◆ **Task instructions**: Write the records out once more. Leave each line exactly as given.

◆ **Records excerpted from a collection**:
#####
First-principles data

compound, space group, system, functional, result
LiSe8, P-1, -, r²SCAN+D3(BJ), cell volume per atom 26 Å^3/atom
ordered ZnSe₀.₆S₀.₂Te₀.₂, Cm, "+2% biaxial strain in the (001) plane, other dimensions held", DFT (r2SCAN), mean nearest-neighbour (NN) spacing 2.456 Å; minimum first-shell distance around S 2.375 Å; longest S bond length in the first coordination shell 2.424 Å
alpha-germanium telluride, -, +1% uniaxial strain along [1-100], hybrid DFT (HSE06), calculated direct band gap 1.018 eV; ΔE vs. the undeformed cell 0.574 meV atom⁻¹; axial stress under uniaxial loading (tensile positive) 0.668 GPa
vanadium disulfide (VS₂), R-3m, -, rVV10, density of states N(E) averaged over approximately EF ± 0.2 eV 0.547 states/eV per atom; mean Fermi velocity ⟨vF⟩ 3.183 10⁵ m/s; DOS spin polarization near EF 2.63 %; maximum spin magnetic moment on a single atom 0.564 μB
#####
◆ **Answer section**:
First-principles data

compound, space group, system, functional, result
LiSe8, P-1, -, r²SCAN+D3(BJ), cell volume per atom 26 Å^3/atom
ordered ZnSe₀.₆S₀.₂Te₀.₂, Cm, "+2% biaxial strain in the (001) plane, other dimensions held", DFT (r2SCAN), mean nearest-neighbour (NN) spacing 2.456 Å; minimum first-shell distance around S 2.375 Å; longest S bond length in the first coordination shell 2.424 Å
alpha-germanium telluride, -, +1% uniaxial strain along [1-100], hybrid DFT (HSE06), calculated direct band gap 1.018 eV; ΔE vs. the undeformed cell 0.574 meV atom⁻¹; axial stress under uniaxial loading (tensile positive) 0.668 GPa
vanadium disulfide (VS₂), R-3m, -, rVV10, density of states N(E) averaged over approximately EF ± 0.2 eV 0.547 states/eV per atom; mean Fermi velocity ⟨vF⟩ 3.183 10⁵ m/s; DOS spin polarization near EF 2.63 %; maximum spin magnetic moment on a single atom 0.564 μB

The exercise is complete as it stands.